### ACTIVITY
Look below for the line containing "Within GGA-PBEsol, tetragonal"; from there through the line containing "An isolated sheet", both lines included, please set down each line exactly and nothing else.

##### INFORMATION SUPPLIED

DFT results

1. cubic barium zirconate, at 12 GPa: rigid-ion Morse (force field) minimum optical phonon frequency ω_min at the Γ point (imaginary modes negative) 149.0 1/cm
2. GaIn₅P₅Sb (P3m1): r2SCAN meta-GGA minimum optical phonon frequency ω_min at the Γ point (imaginary modes negative) 27.32 1/cm
3. matlockite-type PbFBr: GGA-PBE minimum optical phonon frequency ω_min at the Γ point (imaginary modes negative) 32.89 1/cm, ε_∞ (isotropic average) 4.894, mean long-wavelength refractive index 2.212
4. 2H-tungsten diselenide, at 4 GPa: DFT-LDA minimum optical phonon frequency ω_min at the Γ point (imaginary modes negative) 39.46 1/cm
5. GeSiO4 (Cmmm), +3.38% shear strain between [001] and [100]: PBE+D3(BJ) minimum optical phonon frequency ω_min at the Γ point (imaginary modes negative) 160.5 1/cm
6. PZT 50/50 (P4/mmm): WC minimum optical phonon frequency ω_min at the Γ point (imaginary modes negative) -203.6 1/cm
7. NiCo₆Cu (Pm): PET-OMat-S (machine-learned potential) minimum optical phonon frequency ω_min at the Γ point (imaginary modes negative) 91.45 1/cm
8. Sn₂GeSiO₈ (P-4m2): rigid-ion Morse (force field) minimum optical phonon frequency ω_min at the Γ point (imaginary modes negative) 26.89 1/cm
9. RuSi₂ (Fm-3m): MACE-MPA-0 (machine-learned potential) minimum optical phonon frequency ω_min at the Γ point (imaginary modes negative) 217.4 1/cm
10. CuPt-ordered AlGaAs₂, -1.5% axial strain in the [1-100] direction: GFN1-xTB (tight binding) minimum optical phonon frequency ω_min at the Γ point (imaginary modes negative) 41.86 1/cm
11. HfZrC2 (P4/mmm): DFT-LDA minimum optical phonon frequency ω_min at the Γ point (imaginary modes negative) 189.1 1/cm
12. LuOBiS₂ (P4/nmm): PBE+D3(BJ) minimum optical phonon frequency ω_min at the Γ point (imaginary modes negative) 25.51 1/cm
13. YHF (F-43m), at 12 GPa: GGA-PBE minimum optical phonon frequency ω_min at the Γ point (imaginary modes negative) 352.2 1/cm
14. Ti₂MoHfO₈ (C222): PET-OMat-S (machine-learned potential) minimum optical phonon frequency ω_min at the Γ point (imaginary modes negative) -97.36 1/cm
15. Ta₄W₃ (R3m): PET-OMat-S (machine-learned potential) minimum optical phonon frequency ω_min at the Γ point (imaginary modes negative) 13.38 1/cm
16. AlGaNP (R3m), at 5 GPa: PBEsol+D3(BJ) minimum optical phonon frequency ω_min at the Γ point (imaginary modes negative) 104.0 1/cm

Calculated properties

trigonal NbTaCN (space group P3m1) (+1.5% [0001] uniaxial strain) was studied in DFT-LDA, where its density of states within about 0.2 eV of the Fermi level equals 0.584 states/eV per atom and its mean Fermi velocity equals 3.788 10⁵ m/s.
Within GGA-PBEsol, tetragonal BiLaSr2O6 (space group P4/mmm) (remark: doubtful) is found to have a density of states within about 0.2 eV of the Fermi level of 0.245 states/eV per atom.
An isolated sheet of SnHfS2Se2 was studied in rev-vdW-DF2, where its density of states within about 0.2 eV of the Fermi level equals 0.227 states/eV per atom.
Within GGA-PBEsol, rhombohedral CuCo (space group R-3m) is found to have a density of states within about 0.2 eV of the Fermi level of 0.993 states/eV per atom, a mean Fermi velocity of 3.383 10⁵ m/s, a spin polarisation near the Fermi level of -65.66 %, a largest spin moment on one atom of 1.567 μB and an energy relative to the P2/m structure of 4.25 meV/atom.
rhombohedral Pd6CoPt (space group R-3m) was studied in WC, where its density of states within about 0.2 eV of the Fermi level equals 1.398 states/eV per atom, its spin polarisation near the Fermi level equals -30.42 % and its largest spin moment on one atom equals 2.160 μB.
Within r²SCAN, Nb3MoN4 (space group Pmm2) is found to have a density of states within about 0.2 eV of the Fermi level of 0.256 states/eV per atom.
hexagonal ThSi (thorium monosilicide) (space group P6_3/mmc) (wurtzite input cell) was studied in GGA-PBEsol, where its density of states within about 0.2 eV of the Fermi level equals 0.417 states/eV per atom, its mean Fermi velocity equals 2.689 10⁵ m/s and its energy relative to the Pnma structure equals 625.0 meV/atom.
Within r²SCAN, orthorhombic NiCoSi2 (space group Pmn2_1) is found to have a density of states within about 0.2 eV of the Fermi level of 0.308 states/eV per atom.
Within GGA-PBE, tetragonal FeSb2 (iron diantimonide) (space group I4/mcm) (+1% [001] uniaxial strain) is found to have a density of states within about 0.2 eV of the Fermi level of 0.821 states/eV per atom and a largest spin moment on one atom of 1.749 μB.
Within GGA-PBE, HfAl (space group P-6m2) (on the lattice of TiAl) is found to have a density of states within about 0.2 eV of the Fermi level of 0.955 states/eV per atom and a mean Fermi velocity of 4.136 10⁵ m/s.
cubic TaHgPb3P4 (space group P-43m) (P = 8 GPa) was studied in r²SCAN, where its density of states within about 0.2 eV of the Fermi level equals 0.388 states/eV per atom.
SrCuOS (space group Pm) (-1% uniaxial strain along [100]) was studied in RPBE, where its density of states within about 0.2 eV of the Fermi level equals 0.374 states/eV per atom.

##########

### TASK RESULT
Within GGA-PBEsol, tetragonal BiLaSr2O6 (space group P4/mmm) (remark: doubtful) is found to have a density of states within about 0.2 eV of the Fermi level of 0.245 states/eV per atom.
An isolated sheet of SnHfS2Se2 was studied in rev-vdW-DF2, where its density of states within about 0.2 eV of the Fermi level equals 0.227 states/eV per atom.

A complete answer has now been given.